» **YOUR INSTRUCTIONS**
Which lines of the records below contain the word "hole"? Copy each of them out.
──────── AVAILABLE DATA ────────
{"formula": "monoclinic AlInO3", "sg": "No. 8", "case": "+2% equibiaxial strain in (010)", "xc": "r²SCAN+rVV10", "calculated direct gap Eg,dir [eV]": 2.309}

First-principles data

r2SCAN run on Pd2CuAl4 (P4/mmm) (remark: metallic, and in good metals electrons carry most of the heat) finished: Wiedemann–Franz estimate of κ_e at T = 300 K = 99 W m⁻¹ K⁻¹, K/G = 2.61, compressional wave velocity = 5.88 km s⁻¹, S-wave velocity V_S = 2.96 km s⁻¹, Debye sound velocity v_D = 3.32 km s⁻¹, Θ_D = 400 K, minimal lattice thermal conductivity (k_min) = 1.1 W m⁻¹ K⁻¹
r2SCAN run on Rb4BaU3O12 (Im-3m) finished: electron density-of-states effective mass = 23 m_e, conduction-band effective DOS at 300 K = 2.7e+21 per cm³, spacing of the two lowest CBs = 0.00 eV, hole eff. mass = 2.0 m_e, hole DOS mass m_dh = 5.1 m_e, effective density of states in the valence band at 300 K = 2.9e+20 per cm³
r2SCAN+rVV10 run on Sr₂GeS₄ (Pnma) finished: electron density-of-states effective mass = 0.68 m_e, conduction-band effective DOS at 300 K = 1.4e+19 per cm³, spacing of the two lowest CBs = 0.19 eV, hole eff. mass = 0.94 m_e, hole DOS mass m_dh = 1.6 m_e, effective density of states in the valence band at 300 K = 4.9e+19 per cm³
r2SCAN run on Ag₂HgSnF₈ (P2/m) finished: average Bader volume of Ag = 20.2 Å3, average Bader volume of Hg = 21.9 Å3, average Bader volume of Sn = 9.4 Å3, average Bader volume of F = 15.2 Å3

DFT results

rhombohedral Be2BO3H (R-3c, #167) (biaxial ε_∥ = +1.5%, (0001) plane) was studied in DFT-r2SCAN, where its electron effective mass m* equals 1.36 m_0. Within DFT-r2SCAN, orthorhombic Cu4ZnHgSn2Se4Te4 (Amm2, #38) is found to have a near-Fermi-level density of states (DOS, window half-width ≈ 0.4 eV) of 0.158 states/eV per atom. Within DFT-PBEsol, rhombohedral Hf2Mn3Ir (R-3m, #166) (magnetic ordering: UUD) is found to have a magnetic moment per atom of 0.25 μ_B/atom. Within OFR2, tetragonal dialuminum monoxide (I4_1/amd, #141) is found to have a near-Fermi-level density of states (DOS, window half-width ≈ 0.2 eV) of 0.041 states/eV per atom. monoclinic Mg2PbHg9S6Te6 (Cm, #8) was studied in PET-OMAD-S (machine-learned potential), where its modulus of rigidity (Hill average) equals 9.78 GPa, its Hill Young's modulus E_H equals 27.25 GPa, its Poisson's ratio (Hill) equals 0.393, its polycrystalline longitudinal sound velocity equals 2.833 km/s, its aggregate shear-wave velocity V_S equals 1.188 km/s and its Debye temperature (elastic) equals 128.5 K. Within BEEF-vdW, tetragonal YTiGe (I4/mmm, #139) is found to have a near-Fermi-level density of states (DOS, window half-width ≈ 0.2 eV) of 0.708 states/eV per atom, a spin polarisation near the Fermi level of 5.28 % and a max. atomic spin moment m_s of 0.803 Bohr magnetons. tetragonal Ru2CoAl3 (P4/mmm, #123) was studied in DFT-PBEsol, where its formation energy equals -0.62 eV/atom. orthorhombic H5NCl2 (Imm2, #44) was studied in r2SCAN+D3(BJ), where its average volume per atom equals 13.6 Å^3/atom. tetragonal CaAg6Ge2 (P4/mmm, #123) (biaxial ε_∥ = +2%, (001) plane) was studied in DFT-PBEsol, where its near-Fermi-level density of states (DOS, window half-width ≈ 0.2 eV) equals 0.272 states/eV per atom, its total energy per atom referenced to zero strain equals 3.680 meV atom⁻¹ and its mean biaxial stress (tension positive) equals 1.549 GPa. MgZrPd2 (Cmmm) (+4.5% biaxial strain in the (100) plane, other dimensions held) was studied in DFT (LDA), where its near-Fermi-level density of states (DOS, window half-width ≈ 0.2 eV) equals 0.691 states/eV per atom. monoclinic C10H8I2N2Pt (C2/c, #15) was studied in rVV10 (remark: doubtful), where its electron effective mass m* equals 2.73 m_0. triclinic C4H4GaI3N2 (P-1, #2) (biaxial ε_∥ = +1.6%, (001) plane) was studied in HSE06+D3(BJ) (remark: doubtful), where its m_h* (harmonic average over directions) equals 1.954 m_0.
────────
» **RESPONSE**
r2SCAN run on Rb4BaU3O12 (Im-3m) finished: electron density-of-states effective mass = 23 m_e, conduction-band effective DOS at 300 K = 2.7e+21 per cm³, spacing of the two lowest CBs = 0.00 eV, hole eff. mass = 2.0 m_e, hole DOS mass m_dh = 5.1 m_e, effective density of states in the valence band at 300 K = 2.9e+20 per cm³
r2SCAN+rVV10 run on Sr₂GeS₄ (Pnma) finished: electron density-of-states effective mass = 0.68 m_e, conduction-band effective DOS at 300 K = 1.4e+19 per cm³, spacing of the two lowest CBs = 0.19 eV, hole eff. mass = 0.94 m_e, hole DOS mass m_dh = 1.6 m_e, effective density of states in the valence band at 300 K = 4.9e+19 per cm³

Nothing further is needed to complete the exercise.